Aim of the exercise:
In the listing below, the lines starting with the line with "WSi2(101) deposited on" and going on through the line with "Within ML-predicted r2SCAN+rVV10, I4/mmm" are to be reproduced exactly, and only those.

Information supplied:

Estimated by a model fitted to DFT

Within ML-predicted r2SCAN+rVV10, TbZn(100) deposited on MoSi2(001) is found to have a work of separation of 3.4 J/m².

Within ML-predicted r2SCAN+rVV10, Li2S(111) deposited on MgO(100) is found to have a work of separation of 0.5 J/m².

Within ML-predicted r2SCAN+rVV10, P63/mmc Hf(0001) on P63/mmc NiSb(10-11) is found to have a work of separation of 3.5 J/m².

Within ML-predicted r2SCAN+rVV10, Ba3SnO(110) deposited on Zr5Te4(100) is found to have a work of separation of 0.5 J/m².

In(101) deposited on Mo3Si(100) was studied in ML-predicted r2SCAN+rVV10, where its work of separation equals 2.8 J/m².

Within ML-predicted r2SCAN+rVV10, R32 Ni3S2(01-12) on I-42d CaGeN2(001) (remark: this method failed a lab check: work of separation) is found to have a work of separation of 2.1 J/m².

Within ML-predicted r2SCAN+rVV10, SrTl(110) deposited on tetragonal MoO2(101) is found to have a work of separation of 1.7 J/m².

Au(110) deposited on Si2CN4(100) was studied in ML-predicted r2SCAN+rVV10 (remark: this method failed a lab check: work of separation), where its work of separation equals 1.1 J/m².

Hf3Ge(100) deposited on BaSb2O6(10-12) was studied in ML-predicted r2SCAN+rVV10 (remark: this method failed a lab check: work of separation), where its work of separation equals 3.7 J/m².

NdSb(100) deposited on InTaO4(010) was studied in ML-predicted r2SCAN+rVV10 (remark: this method failed a lab check: work of separation), where its work of separation equals 1.1 J/m².

Na2O(111) deposited on hexagonal ZnS(0001)B was studied in ML-predicted r2SCAN+rVV10, where its work of separation equals 0.4 J/m².

Ca2AsI(0001) deposited on LiNbO3(11-20) was studied in ML-predicted r2SCAN+rVV10, where its work of separation equals 0.3 J/m².

Within ML-predicted r2SCAN+rVV10, Fm-3m Cu(100) on Fm-3m CsH(100) (remark: this method failed a lab check: work of separation) is found to have a work of separation of 0.8 J/m².

Within ML-predicted r2SCAN+rVV10, bcc W(100) deposited on Sr3BiN(110) (remark: this method failed a lab check: work of separation) is found to have a work of separation of 1.1 J/m².

WSi2(101) deposited on RhTe(10-10) was studied in ML-predicted r2SCAN+rVV10, where its work of separation equals 2 J/m².

Within ML-predicted r2SCAN+rVV10, Nb3B4(001) deposited on SrCaGe(100) (remark: this method failed a lab check: work of separation) is found to have a work of separation of 1.3 J/m².

Within ML-predicted r2SCAN+rVV10, Ti(10-11) deposited on Cr3C2(100) is found to have a work of separation of 5.7 J/m².

SrRuO3(010) deposited on InTe(100) was studied in ML-predicted r2SCAN+rVV10, where its work of separation equals 1.2 J/m².

Within ML-predicted r2SCAN+rVV10, LaCuOSe(102) deposited on GaAs(100) is found to have a work of separation of 0.9 J/m².

Within ML-predicted r2SCAN+rVV10, Pm-3m CsCl(100) on Pnma BaH2(100) is found to have a work of separation of 0.4 J/m².

Within ML-predicted r2SCAN+rVV10, I4/mmm Bi2O2Se(112) on P4mm BaTiO3(100) is found to have a work of separation of 0.8 J/m².

YRh2(111) deposited on V6C5(0001) was studied in ML-predicted r2SCAN+rVV10, where its work of separation equals 4.3 J/m².

Within ML-predicted r2SCAN+rVV10, LuPd(110) deposited on Hf3Ge2(110) is found to have a work of separation of 3.1 J/m².

SrO(100) deposited on Cs2S3(010) was studied in ML-predicted r2SCAN+rVV10, where its work of separation equals 0.3 J/m².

Machine-learning estimates, not calculations

Crystal & Space group & System & Method & Remark & Result \\
\hline
HfO2 & Pca21 & F on O's site next to interstitial Fe & ML-HSE06 & shallow levels aren't counted & trap level E$_t$ − E$_v$ (+/-) 5.1 eV \\
alpha-Al$_2$O$_3$ & R-3c, rhombohedral & complex formed by sodium at the aluminum position and antisite aluminum on the oxygen sublattice (Na$_{Al}$–Al$_{O}$) & ML-predicted HSE06 & shallow levels aren't counted & trap level E$_t$ − E$_v$ (+/-) 4.72 eV \\
hexagonal La$_2$O$_3$ & - & complex formed by chromium in an interstitial position and yttrium at the lanthanum position (Cr$_{i}$–Y$_{La}$) & estimated HSE06 & shallow levels aren't counted & trap level E$_t$ − E$_v$ (+/0) 3.72 eV \\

Reply:
WSi2(101) deposited on RhTe(10-10) was studied in ML-predicted r2SCAN+rVV10, where its work of separation equals 2 J/m².

Within ML-predicted r2SCAN+rVV10, Nb3B4(001) deposited on SrCaGe(100) (remark: this method failed a lab check: work of separation) is found to have a work of separation of 1.3 J/m².

Within ML-predicted r2SCAN+rVV10, Ti(10-11) deposited on Cr3C2(100) is found to have a work of separation of 5.7 J/m².

SrRuO3(010) deposited on InTe(100) was studied in ML-predicted r2SCAN+rVV10, where its work of separation equals 1.2 J/m².

Within ML-predicted r2SCAN+rVV10, LaCuOSe(102) deposited on GaAs(100) is found to have a work of separation of 0.9 J/m².

Within ML-predicted r2SCAN+rVV10, Pm-3m CsCl(100) on Pnma BaH2(100) is found to have a work of separation of 0.4 J/m².

Within ML-predicted r2SCAN+rVV10, I4/mmm Bi2O2Se(112) on P4mm BaTiO3(100) is found to have a work of separation of 0.8 J/m².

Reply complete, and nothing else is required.